Your assignment: Of the material below, only the lines from the line containing "Mg's site, charge" down to the line containing "Sb, defect charge" belong in the answer, written out exactly.

Data in this exercise:
•••

{"formula": "ZnInGaO4", "sg": "R3m", "case": "Mg on In's site, ordered model, charge -1, no free-carrier scattering, 1e20 defects/cm³", "xc": "r2SCAN + T-matrix and Boltzmann transport", "remark": "this method missed its lab check on dopants that give free carriers; the defect's scattering is probably a little low; the real, disordered material conducts heat much less well", "lattice thermal conductivity perpendicular to the c axis at 300 K [W/m-K]": 24.8, "c-axis lattice thermal conductivity κ_L at 300 K [W/m-K]": 18.7}
{"formula": "zinc-blende InAs", "sg": "F-43m", "case": "Sb on In's site, charge +2, no free-carrier scattering", "xc": "PBEsol (partly with r2SCAN force constants) + T-matrix and Boltzmann transport", "remark": "the same calculation in r2SCAN missed its lab check on dopants that give free carriers; the defect's scattering is probably a little low; the host's gap nearly or wholly closes in this functional", "lattice thermal conductivity at 300 K for a defect concentration of 1 × 10¹⁷ cm⁻³ [W/m-K]": 20.8, "κ_ph (T = 300 K, n_def = 1 × 10¹⁸ cm⁻³) [W/m-K]": 20.7, "lattice thermal conductivity (LTC) with 1 × 10^19 defects/cm^3 at T = 300 K [W/m-K]": 20.0, "κ_L at 300 K with 1 × 10²⁰ defects/cm³ [W/m-K]": 16.4, "k_L (300 K, defect conc. 1e21 cm⁻³) [W/m-K]": 10.2}
{"formula": "4H-SiC", "sg": "P6_3mc", "case": "Si-site Ca, 4H polytype, quasicubic silicon site, -2 charge state, without phonon-electron scattering, orientational average", "xc": "PBEsol (partly with r2SCAN force constants) + T-matrix and Boltzmann transport", "remark": "the same calculation in r2SCAN missed its lab check on dopants that give free carriers; the defect's scattering is probably a little low; rough, as it's largely extrapolated to long waves; from a small supercell, whose images affect the defect strongly", "k_L (300 K, defect conc. 1e21 cm⁻³) [W/m-K]": 67.8}
{"formula": "zinc blende GeSi", "case": "Si-site Er, chemically ordered cell, 1E20 defects/cc, each of charge +1, Er relaxes away from the substitutional site, carrier scattering of phonons omitted", "xc": "r2SCAN + T-matrix and Boltzmann transport", "remark": "this method missed its lab check on dopants that give free carriers; rough, as its electronic state depends on the k-points; the real, disordered material conducts heat much less well; sensitive to a small gap between the defect's levels", "lattice thermal conductivity at 300 K with defect scattering from the mass difference only [W/m-K]": 45.3, "lattice thermal conductivity κ_L at 300 K including only the force-constant perturbation of the defect [W/m-K]": 32.8}
{"formula": "MgO", "sg": "Fm-3m", "case": "vacancy on Mg's site, charge -2, no free-carrier scattering, 1e20 defects/cm³", "xc": "PBEsol (partly with r2SCAN force constants) + T-matrix and Boltzmann transport", "remark": "the same calculation in r2SCAN missed its lab check on dopants that give free carriers; the defect's scattering is probably a little low; the change in the bonds probably reaches beyond the atoms calculated; a lower structure may have been missed; this charge state may not be the stable one", "lattice thermal conductivity at 300 K with a boundary scattering length of 20 nm [W/m-K]": 16.4, "lattice thermal conductivity at 300 K with a boundary scattering length of 100 nm [W/m-K]": 25.5, "lattice thermal conductivity at 300 K with a boundary scattering length of 1000 nm [W/m-K]": 33.9}
{"formula": "wurtzite ZnO", "sg": "P6_3mc", "case": "Zn-site Sb, defect charge +3, conc. 1E20 cm-3, w/o free-carrier scattering, directional avg.", "xc": "HSE06 (partly with r2SCAN force constants) + T-matrix and Boltzmann transport", "remark": "the same calculation in r2SCAN missed its lab check on dopants that give free carriers; the defect's scattering is probably a little low; the change in the bonds probably reaches beyond the atoms calculated", "lattice thermal conductivity at 300 K with a boundary scattering length of 20 nm [W/m-K]": 7.66, "lattice thermal conductivity at 300 K with a boundary scattering length of 100 nm [W/m-K]": 12.6, "lattice thermal conductivity at 300 K with a boundary scattering length of 1000 nm [W/m-K]": 19.3}
{"formula": "diamond-cubic Ge", "sg": "Fd-3m", "case": "Rh on Ge's site, charge -1, no free-carrier scattering", "xc": "PBEsol (partly with r2SCAN force constants) + T-matrix and Boltzmann transport", "remark": "the same calculation in r2SCAN missed its lab check on dopants that give free carriers; rough, as its electronic state depends on the k-points; the host's gap nearly or wholly closes in this functional; the force constants are rough; sensitive to a small gap between the defect's levels", "lattice thermal conductivity at 300 K for a defect concentration of 1 × 10¹⁷ cm⁻³ [W/m-K]": 49.2, "κ_ph (T = 300 K, n_def = 1 × 10¹⁸ cm⁻³) [W/m-K]": 45.6, "lattice thermal conductivity (LTC) with 1 × 10^19 defects/cm^3 at T = 300 K [W/m-K]": 34.9, "κ_L at 300 K with 1 × 10²⁰ defects/cm³ [W/m-K]": 17.4, "k_L (300 K, defect conc. 1e21 cm⁻³) [W/m-K]": 5.06}
{"formula": "cubic BAs", "sg": "F-43m", "case": "B-site Cr, charge state +1, 2 unpaired electrons, free-carrier scattering neglected, defect concentration 1 × 10²⁰ cm⁻³", "xc": "r2SCAN + T-matrix and Boltzmann transport", "remark": "this method missed its lab check on dopants that give free carriers; leaves out scattering by the defect's spin or reorientation", "lattice thermal conductivity at 300 K with defect scattering from the mass difference only [W/m-K]": 359, "lattice thermal conductivity κ_L at 300 K including only the force-constant perturbation of the defect [W/m-K]": 134}
{"formula": "alpha-Ga2O3", "sg": "R-3c", "case": "Hf on Ga's site, charge +1, no free-carrier scattering, 1e20 defects/cm³, averaged over directions", "xc": "HSE06 (partly with r2SCAN force constants) + T-matrix and Boltzmann transport", "remark": "the same calculation in r2SCAN missed its lab check on dopants that give free carriers", "lattice thermal conductivity at 300 K with defect scattering from the mass difference only [W/m-K]": 12.9}
{"formula": "zinc-blende BP", "sg": "F-43m", "case": "As on B's site, charge +1, 1 unpaired electron, no free-carrier scattering, 1e20 defects/cm³", "xc": "PBEsol (partly with r2SCAN force constants) + T-matrix and Boltzmann transport", "remark": "the same calculation in r2SCAN missed its lab check on dopants that give free carriers; leaves out scattering by the defect's spin or reorientation; from a small supercell, whose images affect the defect strongly", "lattice thermal conductivity at 300 K with a boundary scattering length of 20 nm [W/m-K]": 26.0, "lattice thermal conductivity at 300 K with a boundary scattering length of 100 nm [W/m-K]": 56.0, "lattice thermal conductivity at 300 K with a boundary scattering length of 1000 nm [W/m-K]": 89.4}
{"formula": "wurtzite GaN", "sg": "P63mc", "case": "Pb on Ga's site, charge +1, no free-carrier scattering, 1e20 defects/cm³, averaged over directions", "xc": "r2SCAN + T-matrix and Boltzmann transport", "remark": "this method missed its lab check on dopants that give free carriers", "lattice thermal conductivity at 300 K with defect scattering from the mass difference only [W/m-K]": 105}
{"formula": "α-Al2O3", "case": "Na interstitial, q = +1, w/o free-carrier scattering, directional avg.", "xc": "r2SCAN + T-matrix and Boltzmann transport", "remark": "this method missed its lab check on dopants that give free carriers; the defect's scattering is probably a little low", "lattice thermal conductivity at 300 K for a defect concentration of 1 × 10¹⁷ cm⁻³ [W/m-K]": 39.5, "κ_ph (T = 300 K, n_def = 1 × 10¹⁸ cm⁻³) [W/m-K]": 39.4, "lattice thermal conductivity (LTC) with 1 × 10^19 defects/cm^3 at T = 300 K [W/m-K]": 38.8, "κ_L at 300 K with 1 × 10²⁰ defects/cm³ [W/m-K]": 34.2, "k_L (300 K, defect conc. 1e21 cm⁻³) [W/m-K]": 22.4}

•••

Solution to the problem:
{"formula": "MgO", "sg": "Fm-3m", "case": "vacancy on Mg's site, charge -2, no free-carrier scattering, 1e20 defects/cm³", "xc": "PBEsol (partly with r2SCAN force constants) + T-matrix and Boltzmann transport", "remark": "the same calculation in r2SCAN missed its lab check on dopants that give free carriers; the defect's scattering is probably a little low; the change in the bonds probably reaches beyond the atoms calculated; a lower structure may have been missed; this charge state may not be the stable one", "lattice thermal conductivity at 300 K with a boundary scattering length of 20 nm [W/m-K]": 16.4, "lattice thermal conductivity at 300 K with a boundary scattering length of 100 nm [W/m-K]": 25.5, "lattice thermal conductivity at 300 K with a boundary scattering length of 1000 nm [W/m-K]": 33.9}
{"formula": "wurtzite ZnO", "sg": "P6_3mc", "case": "Zn-site Sb, defect charge +3, conc. 1E20 cm-3, w/o free-carrier scattering, directional avg.", "xc": "HSE06 (partly with r2SCAN force constants) + T-matrix and Boltzmann transport", "remark": "the same calculation in r2SCAN missed its lab check on dopants that give free carriers; the defect's scattering is probably a little low; the change in the bonds probably reaches beyond the atoms calculated", "lattice thermal conductivity at 300 K with a boundary scattering length of 20 nm [W/m-K]": 7.66, "lattice thermal conductivity at 300 K with a boundary scattering length of 100 nm [W/m-K]": 12.6, "lattice thermal conductivity at 300 K with a boundary scattering length of 1000 nm [W/m-K]": 19.3}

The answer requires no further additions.